Exercise directions: Go through the data below and return each line where the string "Lattice" appears.

Data for review:
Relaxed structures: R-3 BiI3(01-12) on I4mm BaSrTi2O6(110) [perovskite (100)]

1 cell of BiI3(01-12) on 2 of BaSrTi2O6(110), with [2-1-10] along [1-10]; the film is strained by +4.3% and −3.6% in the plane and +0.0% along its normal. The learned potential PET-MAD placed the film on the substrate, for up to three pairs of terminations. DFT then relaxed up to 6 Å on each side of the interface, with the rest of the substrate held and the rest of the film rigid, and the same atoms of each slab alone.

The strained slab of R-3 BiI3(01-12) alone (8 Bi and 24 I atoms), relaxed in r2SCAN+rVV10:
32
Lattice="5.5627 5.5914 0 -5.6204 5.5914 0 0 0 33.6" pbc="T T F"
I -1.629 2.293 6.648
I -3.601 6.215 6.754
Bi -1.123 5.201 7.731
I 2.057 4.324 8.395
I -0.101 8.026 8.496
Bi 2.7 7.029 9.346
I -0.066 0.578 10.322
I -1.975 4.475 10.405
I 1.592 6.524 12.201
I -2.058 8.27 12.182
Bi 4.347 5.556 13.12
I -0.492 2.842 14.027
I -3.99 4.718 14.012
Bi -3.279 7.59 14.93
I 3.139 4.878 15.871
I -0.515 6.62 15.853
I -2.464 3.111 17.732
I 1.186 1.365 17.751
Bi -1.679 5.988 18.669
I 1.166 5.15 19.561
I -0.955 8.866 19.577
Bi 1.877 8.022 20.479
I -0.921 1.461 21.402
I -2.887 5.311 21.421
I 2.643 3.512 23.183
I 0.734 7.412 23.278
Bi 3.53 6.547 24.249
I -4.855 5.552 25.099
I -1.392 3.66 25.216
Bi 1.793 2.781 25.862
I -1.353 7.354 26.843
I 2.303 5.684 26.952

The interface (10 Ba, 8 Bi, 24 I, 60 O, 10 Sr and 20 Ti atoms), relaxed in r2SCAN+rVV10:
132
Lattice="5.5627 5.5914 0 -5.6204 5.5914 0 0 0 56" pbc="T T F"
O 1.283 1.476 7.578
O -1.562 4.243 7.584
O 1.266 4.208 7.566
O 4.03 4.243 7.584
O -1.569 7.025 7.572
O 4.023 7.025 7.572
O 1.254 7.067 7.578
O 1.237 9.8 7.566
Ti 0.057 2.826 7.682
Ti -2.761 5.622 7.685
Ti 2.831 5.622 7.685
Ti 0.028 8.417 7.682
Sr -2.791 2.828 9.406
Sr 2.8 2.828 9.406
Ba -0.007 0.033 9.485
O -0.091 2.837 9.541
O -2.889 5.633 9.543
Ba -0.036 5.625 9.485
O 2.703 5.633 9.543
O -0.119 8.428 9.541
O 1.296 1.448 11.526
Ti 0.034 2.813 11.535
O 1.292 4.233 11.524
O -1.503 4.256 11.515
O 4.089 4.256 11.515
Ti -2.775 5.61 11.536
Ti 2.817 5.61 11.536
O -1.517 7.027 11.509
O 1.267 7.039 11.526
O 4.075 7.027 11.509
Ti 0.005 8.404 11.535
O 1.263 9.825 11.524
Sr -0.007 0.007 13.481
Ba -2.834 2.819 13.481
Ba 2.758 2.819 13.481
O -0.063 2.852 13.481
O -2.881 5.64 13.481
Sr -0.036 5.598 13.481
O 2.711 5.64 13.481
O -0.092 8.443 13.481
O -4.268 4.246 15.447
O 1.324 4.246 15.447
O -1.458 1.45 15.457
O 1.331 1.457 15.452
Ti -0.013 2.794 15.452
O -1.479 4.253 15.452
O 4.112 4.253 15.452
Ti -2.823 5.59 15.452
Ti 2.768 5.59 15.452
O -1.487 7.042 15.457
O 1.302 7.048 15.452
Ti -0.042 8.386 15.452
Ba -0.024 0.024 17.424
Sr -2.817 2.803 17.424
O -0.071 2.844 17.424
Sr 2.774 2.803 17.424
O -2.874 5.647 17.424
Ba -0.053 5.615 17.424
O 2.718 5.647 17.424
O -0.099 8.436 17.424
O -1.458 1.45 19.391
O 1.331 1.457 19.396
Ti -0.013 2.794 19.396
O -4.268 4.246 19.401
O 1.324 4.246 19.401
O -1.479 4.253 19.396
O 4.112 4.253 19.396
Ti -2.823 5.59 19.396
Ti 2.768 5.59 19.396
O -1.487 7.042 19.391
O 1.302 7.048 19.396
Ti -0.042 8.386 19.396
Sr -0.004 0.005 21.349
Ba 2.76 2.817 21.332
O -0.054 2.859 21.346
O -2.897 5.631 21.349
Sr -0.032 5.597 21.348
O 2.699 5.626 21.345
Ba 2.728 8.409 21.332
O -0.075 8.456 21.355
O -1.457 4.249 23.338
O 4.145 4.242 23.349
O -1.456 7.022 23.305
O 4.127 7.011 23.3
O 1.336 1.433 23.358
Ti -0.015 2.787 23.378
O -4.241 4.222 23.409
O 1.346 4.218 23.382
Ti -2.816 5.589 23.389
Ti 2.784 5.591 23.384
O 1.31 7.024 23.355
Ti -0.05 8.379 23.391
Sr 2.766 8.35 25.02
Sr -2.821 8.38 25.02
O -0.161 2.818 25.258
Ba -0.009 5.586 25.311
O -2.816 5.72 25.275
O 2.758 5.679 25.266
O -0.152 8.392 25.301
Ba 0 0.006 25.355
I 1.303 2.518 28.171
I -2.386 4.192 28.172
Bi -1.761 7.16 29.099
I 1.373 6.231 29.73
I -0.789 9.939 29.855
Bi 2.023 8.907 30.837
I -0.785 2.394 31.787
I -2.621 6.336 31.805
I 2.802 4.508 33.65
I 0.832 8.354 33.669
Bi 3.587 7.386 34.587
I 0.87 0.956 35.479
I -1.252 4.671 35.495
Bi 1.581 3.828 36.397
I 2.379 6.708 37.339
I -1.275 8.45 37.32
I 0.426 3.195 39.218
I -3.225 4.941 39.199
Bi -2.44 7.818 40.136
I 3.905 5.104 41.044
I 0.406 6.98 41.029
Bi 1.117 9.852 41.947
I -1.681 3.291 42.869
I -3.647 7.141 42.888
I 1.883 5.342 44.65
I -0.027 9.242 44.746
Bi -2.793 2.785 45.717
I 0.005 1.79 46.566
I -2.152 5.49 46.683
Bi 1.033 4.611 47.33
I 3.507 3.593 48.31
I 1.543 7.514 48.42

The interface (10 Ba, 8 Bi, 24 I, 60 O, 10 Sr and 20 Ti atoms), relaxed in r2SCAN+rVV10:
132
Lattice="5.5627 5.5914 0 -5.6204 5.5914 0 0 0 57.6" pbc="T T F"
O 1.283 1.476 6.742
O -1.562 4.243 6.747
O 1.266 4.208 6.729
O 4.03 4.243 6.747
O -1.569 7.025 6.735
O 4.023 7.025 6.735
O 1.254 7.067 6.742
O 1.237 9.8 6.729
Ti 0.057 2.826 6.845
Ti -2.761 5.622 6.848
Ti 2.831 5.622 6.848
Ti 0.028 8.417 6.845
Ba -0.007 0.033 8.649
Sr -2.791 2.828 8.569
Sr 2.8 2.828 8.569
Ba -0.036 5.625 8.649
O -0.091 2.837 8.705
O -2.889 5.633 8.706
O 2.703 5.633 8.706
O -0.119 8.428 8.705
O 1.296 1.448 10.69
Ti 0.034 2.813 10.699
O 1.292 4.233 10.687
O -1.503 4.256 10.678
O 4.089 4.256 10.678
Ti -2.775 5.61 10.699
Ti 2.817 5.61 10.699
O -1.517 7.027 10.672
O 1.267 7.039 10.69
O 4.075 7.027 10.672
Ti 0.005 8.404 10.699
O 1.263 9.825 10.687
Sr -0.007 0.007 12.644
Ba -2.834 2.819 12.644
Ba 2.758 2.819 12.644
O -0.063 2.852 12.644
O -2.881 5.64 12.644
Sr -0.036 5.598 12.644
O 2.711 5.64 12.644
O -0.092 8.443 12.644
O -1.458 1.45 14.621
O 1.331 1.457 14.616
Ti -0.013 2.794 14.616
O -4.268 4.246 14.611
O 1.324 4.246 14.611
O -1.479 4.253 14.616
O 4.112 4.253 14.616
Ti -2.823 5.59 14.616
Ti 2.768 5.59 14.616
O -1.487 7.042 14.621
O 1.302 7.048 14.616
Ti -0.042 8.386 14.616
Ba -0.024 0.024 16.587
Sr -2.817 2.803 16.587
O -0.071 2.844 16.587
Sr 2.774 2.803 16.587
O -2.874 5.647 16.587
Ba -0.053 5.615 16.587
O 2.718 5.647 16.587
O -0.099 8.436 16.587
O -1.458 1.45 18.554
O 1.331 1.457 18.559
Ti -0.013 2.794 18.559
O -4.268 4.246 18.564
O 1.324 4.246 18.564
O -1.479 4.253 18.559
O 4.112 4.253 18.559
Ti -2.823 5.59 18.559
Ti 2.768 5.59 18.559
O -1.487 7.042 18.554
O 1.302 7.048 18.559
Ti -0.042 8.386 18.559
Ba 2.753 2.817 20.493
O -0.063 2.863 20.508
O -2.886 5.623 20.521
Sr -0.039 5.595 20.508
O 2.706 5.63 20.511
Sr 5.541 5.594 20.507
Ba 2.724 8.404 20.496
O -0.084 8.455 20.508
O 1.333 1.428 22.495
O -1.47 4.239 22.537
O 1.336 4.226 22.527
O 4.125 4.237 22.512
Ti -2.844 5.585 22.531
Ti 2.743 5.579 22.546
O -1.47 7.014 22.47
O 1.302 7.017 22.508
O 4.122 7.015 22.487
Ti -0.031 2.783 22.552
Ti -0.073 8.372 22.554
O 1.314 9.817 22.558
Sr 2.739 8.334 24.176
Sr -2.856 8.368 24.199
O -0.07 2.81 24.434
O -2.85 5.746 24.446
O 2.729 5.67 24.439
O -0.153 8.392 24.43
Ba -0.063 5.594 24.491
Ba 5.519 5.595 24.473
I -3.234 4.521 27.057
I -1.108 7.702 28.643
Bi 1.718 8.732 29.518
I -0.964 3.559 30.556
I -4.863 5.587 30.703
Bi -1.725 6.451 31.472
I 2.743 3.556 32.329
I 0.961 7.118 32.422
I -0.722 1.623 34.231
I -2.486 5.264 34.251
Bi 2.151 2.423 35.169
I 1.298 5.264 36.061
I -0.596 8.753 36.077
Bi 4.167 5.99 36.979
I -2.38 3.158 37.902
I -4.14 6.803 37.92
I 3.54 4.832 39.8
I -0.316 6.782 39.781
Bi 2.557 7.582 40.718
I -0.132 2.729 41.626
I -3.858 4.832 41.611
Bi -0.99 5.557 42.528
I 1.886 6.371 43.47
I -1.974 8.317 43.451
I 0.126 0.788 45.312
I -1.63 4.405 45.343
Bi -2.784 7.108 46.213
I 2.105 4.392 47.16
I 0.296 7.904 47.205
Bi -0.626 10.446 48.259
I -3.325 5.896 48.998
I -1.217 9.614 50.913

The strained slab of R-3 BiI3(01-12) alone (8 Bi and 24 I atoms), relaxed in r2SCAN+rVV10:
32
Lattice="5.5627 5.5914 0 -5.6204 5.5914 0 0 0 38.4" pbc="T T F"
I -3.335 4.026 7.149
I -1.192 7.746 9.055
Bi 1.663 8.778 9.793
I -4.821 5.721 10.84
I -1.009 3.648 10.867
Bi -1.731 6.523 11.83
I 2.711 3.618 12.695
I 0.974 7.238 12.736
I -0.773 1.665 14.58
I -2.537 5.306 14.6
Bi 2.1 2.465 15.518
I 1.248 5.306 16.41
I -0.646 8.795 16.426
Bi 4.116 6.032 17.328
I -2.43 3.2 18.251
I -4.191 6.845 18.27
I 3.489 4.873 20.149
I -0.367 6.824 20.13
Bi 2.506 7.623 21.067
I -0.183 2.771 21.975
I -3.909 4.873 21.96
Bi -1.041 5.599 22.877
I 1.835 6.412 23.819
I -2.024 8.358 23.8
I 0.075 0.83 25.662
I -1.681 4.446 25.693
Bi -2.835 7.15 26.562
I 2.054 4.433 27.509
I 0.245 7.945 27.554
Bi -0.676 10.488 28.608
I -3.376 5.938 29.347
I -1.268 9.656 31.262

Answer for this exercise:
Lattice="5.5627 5.5914 0 -5.6204 5.5914 0 0 0 33.6" pbc="T T F"
Lattice="5.5627 5.5914 0 -5.6204 5.5914 0 0 0 56" pbc="T T F"
Lattice="5.5627 5.5914 0 -5.6204 5.5914 0 0 0 57.6" pbc="T T F"
Lattice="5.5627 5.5914 0 -5.6204 5.5914 0 0 0 38.4" pbc="T T F"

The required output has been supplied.